[Exercise prompt]:
Each line of the material holding the word "measured" must be identified and copied.

[Material provided]:
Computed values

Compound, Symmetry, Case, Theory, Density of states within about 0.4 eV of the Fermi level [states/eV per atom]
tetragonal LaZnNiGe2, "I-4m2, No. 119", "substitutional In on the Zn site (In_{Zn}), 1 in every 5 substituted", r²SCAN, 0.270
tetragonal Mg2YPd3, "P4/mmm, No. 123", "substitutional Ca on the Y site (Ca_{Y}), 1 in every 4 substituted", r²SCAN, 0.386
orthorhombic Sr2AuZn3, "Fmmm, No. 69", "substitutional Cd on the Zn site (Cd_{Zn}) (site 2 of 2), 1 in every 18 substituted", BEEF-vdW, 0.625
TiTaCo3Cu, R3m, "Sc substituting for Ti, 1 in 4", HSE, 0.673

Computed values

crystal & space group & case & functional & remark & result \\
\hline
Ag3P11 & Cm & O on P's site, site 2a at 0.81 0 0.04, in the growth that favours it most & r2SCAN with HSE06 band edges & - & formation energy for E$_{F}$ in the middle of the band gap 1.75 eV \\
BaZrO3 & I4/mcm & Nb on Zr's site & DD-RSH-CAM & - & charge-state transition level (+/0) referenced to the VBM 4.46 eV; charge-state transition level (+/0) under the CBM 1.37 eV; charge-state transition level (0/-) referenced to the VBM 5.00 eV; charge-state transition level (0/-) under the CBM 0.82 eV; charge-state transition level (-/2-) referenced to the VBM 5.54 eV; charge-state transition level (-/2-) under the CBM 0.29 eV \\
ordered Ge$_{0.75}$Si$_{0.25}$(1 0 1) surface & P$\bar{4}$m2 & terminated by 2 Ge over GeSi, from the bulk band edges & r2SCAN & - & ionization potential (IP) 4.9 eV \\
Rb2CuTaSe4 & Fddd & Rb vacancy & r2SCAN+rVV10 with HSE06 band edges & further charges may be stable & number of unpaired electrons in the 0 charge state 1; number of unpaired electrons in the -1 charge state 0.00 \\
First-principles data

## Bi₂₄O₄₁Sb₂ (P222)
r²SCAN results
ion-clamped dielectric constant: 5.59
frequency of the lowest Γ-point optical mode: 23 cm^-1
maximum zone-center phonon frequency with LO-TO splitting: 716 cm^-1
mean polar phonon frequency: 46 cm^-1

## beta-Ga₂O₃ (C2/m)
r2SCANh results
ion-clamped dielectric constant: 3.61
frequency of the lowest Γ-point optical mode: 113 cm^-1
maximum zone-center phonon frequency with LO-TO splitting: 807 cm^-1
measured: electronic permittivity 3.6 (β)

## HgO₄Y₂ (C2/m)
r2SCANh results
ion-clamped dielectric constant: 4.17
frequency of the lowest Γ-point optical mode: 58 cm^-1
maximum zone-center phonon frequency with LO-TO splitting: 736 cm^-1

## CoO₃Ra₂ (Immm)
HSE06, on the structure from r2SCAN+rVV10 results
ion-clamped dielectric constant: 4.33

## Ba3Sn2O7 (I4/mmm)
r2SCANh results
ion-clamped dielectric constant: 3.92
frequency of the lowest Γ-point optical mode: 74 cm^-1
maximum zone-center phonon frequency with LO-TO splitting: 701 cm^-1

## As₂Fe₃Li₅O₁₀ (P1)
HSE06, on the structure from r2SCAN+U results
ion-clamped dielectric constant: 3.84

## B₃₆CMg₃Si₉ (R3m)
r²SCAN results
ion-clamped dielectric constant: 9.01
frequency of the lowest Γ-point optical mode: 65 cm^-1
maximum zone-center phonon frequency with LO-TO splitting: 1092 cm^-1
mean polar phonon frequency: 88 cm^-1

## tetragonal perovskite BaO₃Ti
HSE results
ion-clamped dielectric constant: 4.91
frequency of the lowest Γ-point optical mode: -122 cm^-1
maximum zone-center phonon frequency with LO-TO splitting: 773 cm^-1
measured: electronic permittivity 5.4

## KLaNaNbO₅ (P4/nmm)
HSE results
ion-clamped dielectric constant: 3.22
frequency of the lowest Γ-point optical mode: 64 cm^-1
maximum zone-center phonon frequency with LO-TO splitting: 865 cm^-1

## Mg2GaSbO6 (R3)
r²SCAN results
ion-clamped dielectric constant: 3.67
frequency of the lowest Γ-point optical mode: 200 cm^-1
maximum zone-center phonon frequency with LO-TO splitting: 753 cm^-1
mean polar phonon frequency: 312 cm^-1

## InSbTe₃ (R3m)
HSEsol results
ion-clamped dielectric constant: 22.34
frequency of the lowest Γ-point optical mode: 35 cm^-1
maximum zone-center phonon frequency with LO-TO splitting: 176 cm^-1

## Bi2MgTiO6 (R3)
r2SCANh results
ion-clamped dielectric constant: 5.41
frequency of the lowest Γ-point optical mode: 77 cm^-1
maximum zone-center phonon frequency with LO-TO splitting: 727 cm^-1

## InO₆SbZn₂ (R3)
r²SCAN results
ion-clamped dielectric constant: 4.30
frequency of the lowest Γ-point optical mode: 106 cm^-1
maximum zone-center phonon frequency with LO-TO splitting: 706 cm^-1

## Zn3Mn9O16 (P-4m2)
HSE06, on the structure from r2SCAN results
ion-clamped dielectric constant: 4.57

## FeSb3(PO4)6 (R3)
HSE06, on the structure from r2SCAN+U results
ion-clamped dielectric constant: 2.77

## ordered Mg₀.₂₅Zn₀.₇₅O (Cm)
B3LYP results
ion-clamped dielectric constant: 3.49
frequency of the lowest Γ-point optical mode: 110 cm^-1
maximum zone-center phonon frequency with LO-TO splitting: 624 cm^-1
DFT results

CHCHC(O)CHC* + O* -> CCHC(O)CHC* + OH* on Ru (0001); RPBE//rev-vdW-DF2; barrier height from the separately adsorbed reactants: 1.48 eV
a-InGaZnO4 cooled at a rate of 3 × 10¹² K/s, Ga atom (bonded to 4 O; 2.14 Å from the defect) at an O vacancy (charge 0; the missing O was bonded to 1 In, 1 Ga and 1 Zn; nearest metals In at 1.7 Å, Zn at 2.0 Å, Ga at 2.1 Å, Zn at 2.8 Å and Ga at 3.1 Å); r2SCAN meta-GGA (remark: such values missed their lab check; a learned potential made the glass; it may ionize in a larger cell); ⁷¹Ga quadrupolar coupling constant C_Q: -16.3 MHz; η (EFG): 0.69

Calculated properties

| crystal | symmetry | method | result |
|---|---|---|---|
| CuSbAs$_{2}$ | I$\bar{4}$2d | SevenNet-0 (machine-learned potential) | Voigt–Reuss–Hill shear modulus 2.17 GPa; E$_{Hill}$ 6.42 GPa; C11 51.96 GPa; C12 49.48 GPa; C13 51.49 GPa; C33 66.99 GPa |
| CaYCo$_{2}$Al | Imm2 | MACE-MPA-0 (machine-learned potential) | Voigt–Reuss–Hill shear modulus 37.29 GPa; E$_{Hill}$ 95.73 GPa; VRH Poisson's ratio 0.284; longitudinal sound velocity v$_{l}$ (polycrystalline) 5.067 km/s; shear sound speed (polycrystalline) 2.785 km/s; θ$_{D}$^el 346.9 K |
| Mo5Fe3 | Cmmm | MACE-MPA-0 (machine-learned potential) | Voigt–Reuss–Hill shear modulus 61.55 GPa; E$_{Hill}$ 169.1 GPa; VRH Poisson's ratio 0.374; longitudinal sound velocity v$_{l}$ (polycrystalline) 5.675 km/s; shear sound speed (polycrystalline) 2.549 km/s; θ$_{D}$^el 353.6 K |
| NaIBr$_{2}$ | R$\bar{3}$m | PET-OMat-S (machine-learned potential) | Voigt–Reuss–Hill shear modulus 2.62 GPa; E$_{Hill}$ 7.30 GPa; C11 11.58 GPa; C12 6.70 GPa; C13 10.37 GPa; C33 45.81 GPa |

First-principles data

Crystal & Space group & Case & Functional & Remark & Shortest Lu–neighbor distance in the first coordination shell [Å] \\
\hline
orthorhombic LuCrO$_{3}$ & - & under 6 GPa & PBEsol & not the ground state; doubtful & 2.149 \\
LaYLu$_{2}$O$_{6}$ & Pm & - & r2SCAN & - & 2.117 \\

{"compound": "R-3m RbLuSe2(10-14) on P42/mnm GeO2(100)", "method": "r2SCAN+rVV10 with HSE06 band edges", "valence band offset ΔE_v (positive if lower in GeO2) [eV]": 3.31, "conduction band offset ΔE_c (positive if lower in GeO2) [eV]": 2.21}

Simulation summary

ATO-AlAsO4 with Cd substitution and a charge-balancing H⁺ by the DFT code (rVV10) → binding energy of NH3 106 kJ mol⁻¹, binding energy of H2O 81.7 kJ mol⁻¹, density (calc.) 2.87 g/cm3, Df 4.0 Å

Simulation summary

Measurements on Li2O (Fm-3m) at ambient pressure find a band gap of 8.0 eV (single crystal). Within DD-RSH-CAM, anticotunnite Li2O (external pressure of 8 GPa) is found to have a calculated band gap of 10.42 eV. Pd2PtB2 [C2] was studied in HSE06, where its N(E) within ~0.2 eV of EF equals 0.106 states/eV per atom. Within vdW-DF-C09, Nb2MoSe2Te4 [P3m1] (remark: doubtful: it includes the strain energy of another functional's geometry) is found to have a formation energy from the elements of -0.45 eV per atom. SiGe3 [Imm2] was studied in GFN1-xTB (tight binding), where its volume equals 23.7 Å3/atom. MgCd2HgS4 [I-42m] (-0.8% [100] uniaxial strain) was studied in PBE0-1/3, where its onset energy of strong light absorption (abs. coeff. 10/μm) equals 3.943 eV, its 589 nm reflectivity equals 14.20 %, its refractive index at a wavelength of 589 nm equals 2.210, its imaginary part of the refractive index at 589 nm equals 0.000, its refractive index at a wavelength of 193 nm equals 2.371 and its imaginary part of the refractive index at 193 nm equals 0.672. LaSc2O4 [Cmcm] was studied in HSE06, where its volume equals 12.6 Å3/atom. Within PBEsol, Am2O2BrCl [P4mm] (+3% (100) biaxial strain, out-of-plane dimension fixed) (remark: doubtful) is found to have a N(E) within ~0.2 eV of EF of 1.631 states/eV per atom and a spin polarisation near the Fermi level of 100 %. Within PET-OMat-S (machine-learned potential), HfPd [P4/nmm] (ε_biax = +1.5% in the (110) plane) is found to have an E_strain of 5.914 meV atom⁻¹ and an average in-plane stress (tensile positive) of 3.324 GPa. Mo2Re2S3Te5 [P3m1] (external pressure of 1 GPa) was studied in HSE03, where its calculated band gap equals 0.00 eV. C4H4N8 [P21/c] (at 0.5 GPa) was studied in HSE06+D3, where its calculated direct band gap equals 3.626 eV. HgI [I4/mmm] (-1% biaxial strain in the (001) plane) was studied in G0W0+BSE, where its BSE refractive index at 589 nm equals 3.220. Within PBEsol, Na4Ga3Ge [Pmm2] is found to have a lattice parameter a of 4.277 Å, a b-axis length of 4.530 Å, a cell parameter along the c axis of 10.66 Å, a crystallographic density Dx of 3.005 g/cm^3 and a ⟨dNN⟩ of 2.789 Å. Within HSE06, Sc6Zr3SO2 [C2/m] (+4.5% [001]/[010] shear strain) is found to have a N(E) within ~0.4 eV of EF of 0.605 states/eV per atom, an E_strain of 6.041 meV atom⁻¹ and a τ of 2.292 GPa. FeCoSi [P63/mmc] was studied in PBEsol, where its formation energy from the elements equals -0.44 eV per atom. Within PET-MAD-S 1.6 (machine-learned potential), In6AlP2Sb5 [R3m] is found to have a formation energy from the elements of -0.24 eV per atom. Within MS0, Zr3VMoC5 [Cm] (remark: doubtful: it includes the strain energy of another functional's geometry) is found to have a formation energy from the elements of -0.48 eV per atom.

[Answer section]:
measured: electronic permittivity 3.6 (β)
measured: electronic permittivity 5.4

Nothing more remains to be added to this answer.